= Requirement =
The reply to the records below should contain exactly the lines from the line with "CoNiAl2 in P4/mmm" through the line with "- CaY2O2 (I4/mmm): r2SCAN+rVV10", and nothing besides.

= Data for review =
* * * * * * *

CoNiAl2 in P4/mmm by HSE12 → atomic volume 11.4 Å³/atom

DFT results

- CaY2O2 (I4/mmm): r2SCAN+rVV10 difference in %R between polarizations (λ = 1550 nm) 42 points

* * * * * * *

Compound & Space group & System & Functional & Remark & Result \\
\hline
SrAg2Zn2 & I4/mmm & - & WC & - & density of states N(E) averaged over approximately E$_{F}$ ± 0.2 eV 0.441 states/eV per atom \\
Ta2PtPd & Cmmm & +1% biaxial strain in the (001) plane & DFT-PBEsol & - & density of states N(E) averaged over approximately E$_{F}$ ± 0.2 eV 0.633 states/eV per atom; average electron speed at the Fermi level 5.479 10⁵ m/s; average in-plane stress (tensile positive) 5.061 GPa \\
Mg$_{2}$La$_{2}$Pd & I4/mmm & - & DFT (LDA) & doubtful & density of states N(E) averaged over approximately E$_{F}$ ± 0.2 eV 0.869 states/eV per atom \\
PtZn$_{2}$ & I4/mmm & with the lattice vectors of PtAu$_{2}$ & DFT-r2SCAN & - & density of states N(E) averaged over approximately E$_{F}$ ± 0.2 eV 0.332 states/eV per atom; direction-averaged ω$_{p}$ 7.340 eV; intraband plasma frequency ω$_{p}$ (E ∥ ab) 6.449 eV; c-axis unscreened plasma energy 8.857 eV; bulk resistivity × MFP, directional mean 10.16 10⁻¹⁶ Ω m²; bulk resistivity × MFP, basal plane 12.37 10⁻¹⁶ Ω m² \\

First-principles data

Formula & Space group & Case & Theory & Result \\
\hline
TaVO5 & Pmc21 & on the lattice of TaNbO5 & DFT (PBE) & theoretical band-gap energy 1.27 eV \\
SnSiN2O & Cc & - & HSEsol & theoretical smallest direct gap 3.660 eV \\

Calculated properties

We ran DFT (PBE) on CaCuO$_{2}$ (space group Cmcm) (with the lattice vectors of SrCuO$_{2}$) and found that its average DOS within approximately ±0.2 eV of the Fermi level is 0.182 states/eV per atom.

* * * * * * *

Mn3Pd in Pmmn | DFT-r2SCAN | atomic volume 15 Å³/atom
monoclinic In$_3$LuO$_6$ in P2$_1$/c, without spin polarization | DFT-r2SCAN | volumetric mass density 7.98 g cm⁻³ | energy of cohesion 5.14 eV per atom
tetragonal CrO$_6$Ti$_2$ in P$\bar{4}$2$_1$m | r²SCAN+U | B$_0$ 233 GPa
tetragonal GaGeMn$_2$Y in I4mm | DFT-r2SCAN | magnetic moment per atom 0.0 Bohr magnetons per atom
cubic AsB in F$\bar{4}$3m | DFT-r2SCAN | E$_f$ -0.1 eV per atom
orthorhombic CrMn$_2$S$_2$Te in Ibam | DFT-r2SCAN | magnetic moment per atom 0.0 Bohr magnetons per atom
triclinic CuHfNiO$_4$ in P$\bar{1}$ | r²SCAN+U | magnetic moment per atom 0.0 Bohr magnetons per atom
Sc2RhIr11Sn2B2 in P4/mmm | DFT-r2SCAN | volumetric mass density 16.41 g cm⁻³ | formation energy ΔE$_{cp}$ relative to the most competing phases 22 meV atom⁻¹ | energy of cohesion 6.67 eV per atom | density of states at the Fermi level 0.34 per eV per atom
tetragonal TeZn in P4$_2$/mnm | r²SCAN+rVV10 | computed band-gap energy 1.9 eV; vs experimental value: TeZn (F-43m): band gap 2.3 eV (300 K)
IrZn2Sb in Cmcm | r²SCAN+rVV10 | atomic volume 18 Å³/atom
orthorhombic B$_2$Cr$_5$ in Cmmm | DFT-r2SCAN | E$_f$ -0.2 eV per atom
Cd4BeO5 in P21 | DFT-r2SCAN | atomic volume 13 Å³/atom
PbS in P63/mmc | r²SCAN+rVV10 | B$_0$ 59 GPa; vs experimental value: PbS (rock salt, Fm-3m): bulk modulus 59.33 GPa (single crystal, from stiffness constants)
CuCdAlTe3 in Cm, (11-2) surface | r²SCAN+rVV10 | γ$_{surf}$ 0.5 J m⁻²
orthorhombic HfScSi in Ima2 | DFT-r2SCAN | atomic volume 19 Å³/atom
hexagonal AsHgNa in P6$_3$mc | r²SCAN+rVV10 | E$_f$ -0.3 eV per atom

* * * * * * *

= Solution to the problem =
CoNiAl2 in P4/mmm by HSE12 → atomic volume 11.4 Å³/atom

DFT results

- CaY2O2 (I4/mmm): r2SCAN+rVV10 difference in %R between polarizations (λ = 1550 nm) 42 points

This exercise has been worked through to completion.